_What is required_: Please take the records that follow and repeat exactly the lines starting with the line with "of formation from" and going on through the line with "made the glass;".

● ● ●

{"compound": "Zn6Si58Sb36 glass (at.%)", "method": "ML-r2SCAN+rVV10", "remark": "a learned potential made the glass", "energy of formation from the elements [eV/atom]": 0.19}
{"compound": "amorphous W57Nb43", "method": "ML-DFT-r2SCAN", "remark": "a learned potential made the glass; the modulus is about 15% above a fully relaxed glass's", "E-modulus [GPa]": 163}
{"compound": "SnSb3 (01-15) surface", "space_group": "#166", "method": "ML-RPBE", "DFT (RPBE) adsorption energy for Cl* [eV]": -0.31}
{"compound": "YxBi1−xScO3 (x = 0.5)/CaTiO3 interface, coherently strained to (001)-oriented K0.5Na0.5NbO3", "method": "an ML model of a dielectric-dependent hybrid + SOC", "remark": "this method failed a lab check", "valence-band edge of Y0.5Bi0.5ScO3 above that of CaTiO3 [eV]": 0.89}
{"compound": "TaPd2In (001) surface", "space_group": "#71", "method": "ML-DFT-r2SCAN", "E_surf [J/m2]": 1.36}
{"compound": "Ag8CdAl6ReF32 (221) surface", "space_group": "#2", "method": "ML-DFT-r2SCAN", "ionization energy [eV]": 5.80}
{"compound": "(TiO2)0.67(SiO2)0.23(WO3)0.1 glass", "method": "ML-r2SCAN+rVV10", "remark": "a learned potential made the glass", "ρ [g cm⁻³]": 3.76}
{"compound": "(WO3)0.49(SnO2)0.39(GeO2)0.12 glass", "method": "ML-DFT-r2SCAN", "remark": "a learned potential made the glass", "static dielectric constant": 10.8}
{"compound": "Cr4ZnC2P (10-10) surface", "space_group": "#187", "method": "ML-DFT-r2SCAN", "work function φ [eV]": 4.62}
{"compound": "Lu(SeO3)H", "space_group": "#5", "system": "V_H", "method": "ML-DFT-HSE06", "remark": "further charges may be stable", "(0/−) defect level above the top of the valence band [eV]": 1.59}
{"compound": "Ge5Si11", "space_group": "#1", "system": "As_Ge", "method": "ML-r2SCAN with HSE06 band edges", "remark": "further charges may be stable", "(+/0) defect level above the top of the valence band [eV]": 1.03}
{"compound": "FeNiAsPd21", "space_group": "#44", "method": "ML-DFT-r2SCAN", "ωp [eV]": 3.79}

● ● ●

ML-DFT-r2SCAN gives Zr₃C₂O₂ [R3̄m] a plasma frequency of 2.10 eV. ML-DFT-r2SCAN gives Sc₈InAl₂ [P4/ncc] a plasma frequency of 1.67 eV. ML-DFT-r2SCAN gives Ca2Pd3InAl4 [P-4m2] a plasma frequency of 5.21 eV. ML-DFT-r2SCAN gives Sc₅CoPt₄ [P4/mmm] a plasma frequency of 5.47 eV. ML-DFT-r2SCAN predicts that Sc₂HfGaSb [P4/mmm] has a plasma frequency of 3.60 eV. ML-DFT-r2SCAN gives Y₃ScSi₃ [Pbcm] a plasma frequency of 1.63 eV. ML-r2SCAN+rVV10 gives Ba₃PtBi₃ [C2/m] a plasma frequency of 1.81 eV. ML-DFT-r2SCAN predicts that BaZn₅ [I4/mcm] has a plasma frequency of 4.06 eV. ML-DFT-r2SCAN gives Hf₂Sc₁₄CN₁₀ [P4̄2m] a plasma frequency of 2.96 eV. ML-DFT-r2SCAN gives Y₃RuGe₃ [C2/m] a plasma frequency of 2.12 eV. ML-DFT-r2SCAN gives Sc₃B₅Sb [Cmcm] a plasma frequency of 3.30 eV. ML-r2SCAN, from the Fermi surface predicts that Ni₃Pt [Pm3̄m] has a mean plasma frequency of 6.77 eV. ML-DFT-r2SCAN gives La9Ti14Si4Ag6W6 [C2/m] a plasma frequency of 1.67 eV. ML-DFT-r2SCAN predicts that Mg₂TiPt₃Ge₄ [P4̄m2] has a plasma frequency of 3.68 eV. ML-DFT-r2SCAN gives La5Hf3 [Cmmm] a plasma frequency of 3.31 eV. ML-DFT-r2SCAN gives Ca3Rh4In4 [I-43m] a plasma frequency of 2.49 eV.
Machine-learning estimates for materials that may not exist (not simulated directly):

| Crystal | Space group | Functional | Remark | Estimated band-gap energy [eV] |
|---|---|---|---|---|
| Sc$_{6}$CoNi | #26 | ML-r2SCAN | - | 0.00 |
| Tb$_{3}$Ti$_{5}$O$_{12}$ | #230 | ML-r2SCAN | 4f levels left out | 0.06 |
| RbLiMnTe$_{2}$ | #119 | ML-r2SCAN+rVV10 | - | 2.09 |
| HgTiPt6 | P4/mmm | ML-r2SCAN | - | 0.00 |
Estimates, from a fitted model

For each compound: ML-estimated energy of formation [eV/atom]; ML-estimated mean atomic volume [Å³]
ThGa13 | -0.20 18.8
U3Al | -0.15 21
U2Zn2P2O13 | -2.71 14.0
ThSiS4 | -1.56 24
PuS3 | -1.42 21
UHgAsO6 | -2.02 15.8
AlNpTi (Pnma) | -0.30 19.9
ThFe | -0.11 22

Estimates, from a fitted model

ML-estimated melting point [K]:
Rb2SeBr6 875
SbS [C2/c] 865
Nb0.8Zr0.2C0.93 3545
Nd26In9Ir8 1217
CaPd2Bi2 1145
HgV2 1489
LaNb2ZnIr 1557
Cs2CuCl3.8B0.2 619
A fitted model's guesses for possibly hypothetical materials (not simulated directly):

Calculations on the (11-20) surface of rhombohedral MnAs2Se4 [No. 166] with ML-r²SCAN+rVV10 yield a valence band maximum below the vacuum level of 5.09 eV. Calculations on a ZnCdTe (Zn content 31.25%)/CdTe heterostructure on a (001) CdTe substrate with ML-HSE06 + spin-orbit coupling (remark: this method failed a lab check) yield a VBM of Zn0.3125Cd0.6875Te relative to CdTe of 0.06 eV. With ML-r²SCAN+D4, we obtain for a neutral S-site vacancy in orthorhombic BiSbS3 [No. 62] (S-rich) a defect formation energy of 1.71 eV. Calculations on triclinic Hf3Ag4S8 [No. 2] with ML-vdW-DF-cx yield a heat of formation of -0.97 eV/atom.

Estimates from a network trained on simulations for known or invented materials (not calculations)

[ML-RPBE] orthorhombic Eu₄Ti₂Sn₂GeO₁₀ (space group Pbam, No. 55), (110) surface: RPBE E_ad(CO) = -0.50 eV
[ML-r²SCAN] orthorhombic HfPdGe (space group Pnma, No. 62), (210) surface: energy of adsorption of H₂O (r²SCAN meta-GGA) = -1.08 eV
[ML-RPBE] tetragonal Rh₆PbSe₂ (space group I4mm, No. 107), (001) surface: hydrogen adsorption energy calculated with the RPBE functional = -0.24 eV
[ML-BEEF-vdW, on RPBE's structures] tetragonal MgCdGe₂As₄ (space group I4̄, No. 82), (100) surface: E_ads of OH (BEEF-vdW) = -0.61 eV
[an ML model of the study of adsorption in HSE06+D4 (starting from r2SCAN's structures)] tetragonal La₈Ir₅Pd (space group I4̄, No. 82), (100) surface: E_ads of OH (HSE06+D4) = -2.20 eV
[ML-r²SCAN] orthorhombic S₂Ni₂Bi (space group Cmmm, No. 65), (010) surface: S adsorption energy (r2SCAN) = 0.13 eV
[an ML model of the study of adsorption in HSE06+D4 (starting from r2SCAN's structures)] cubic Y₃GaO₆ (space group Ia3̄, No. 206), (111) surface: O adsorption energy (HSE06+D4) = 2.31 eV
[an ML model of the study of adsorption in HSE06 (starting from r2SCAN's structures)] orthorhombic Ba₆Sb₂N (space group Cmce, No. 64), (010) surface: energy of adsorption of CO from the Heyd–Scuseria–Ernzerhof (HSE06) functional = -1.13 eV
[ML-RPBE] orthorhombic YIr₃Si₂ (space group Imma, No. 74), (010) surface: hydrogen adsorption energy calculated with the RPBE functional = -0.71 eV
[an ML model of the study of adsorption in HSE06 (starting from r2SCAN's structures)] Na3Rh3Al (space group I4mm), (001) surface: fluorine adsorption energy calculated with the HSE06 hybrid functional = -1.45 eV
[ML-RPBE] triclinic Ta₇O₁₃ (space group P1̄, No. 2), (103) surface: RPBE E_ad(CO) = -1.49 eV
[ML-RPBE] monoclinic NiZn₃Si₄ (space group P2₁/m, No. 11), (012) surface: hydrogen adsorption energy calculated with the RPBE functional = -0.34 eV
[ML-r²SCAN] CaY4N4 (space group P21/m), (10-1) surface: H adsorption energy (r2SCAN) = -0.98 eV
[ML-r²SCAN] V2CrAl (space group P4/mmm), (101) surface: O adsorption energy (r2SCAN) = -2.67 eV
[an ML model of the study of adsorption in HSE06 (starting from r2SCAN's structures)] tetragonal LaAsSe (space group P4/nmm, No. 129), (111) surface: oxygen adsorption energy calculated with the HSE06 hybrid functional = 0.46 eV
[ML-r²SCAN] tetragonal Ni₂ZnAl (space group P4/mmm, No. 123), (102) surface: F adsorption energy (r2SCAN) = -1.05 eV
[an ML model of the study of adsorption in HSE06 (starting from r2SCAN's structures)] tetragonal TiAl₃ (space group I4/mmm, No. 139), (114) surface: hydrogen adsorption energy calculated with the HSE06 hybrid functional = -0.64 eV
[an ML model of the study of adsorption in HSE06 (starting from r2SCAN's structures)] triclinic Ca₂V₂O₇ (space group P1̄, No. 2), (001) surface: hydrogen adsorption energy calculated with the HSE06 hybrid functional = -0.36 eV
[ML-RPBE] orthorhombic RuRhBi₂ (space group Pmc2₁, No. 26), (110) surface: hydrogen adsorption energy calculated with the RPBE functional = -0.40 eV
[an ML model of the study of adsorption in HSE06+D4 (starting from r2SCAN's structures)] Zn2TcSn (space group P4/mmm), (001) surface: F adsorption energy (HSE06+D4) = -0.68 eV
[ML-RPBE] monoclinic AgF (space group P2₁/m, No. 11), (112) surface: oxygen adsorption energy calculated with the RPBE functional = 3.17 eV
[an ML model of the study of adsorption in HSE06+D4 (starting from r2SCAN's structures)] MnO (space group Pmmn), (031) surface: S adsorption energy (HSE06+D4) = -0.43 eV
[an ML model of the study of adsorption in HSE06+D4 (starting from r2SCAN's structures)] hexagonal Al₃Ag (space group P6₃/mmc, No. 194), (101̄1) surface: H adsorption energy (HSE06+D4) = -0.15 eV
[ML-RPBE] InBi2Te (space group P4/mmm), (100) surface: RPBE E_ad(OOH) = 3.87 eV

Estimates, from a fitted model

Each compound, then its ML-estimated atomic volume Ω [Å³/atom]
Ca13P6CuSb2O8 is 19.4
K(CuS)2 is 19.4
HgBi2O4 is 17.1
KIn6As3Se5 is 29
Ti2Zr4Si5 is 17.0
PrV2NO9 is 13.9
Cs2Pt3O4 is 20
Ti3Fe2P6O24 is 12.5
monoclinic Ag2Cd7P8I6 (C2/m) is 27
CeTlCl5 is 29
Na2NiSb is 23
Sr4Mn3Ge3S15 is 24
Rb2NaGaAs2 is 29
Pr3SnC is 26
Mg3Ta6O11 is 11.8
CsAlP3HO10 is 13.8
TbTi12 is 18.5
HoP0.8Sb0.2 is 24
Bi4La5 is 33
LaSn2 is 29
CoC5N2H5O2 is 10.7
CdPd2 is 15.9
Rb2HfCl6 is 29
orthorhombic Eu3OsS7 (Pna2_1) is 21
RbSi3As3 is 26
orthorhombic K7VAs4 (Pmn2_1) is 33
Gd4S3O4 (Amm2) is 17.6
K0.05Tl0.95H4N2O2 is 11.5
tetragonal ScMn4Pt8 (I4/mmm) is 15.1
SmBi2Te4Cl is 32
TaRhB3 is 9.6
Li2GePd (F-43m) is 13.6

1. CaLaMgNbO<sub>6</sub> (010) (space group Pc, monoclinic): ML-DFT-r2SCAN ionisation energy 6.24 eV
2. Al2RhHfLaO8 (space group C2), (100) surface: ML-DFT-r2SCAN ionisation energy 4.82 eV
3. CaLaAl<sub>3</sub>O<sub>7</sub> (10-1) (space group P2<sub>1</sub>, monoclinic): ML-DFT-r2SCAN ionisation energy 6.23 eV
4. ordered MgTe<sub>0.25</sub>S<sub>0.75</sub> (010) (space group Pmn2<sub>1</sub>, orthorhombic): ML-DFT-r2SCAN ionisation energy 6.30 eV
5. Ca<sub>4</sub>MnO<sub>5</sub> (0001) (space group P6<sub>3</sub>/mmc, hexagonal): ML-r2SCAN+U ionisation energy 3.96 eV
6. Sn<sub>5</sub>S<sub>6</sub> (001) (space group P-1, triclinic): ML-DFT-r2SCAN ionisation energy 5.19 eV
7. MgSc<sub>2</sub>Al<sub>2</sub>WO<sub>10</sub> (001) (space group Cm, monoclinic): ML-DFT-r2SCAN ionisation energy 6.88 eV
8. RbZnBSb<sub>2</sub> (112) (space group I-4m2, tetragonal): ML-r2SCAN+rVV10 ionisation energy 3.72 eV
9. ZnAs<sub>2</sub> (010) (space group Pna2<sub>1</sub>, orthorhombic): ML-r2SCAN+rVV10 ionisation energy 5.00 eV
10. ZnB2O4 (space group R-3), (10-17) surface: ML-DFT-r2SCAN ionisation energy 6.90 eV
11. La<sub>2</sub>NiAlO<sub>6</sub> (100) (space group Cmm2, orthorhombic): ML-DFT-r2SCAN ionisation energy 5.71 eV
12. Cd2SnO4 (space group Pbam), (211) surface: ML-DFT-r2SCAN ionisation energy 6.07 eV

● ● ●

_Finished task_:
{"compound": "Zn6Si58Sb36 glass (at.%)", "method": "ML-r2SCAN+rVV10", "remark": "a learned potential made the glass", "energy of formation from the elements [eV/atom]": 0.19}
{"compound": "amorphous W57Nb43", "method": "ML-DFT-r2SCAN", "remark": "a learned potential made the glass; the modulus is about 15% above a fully relaxed glass's", "E-modulus [GPa]": 163}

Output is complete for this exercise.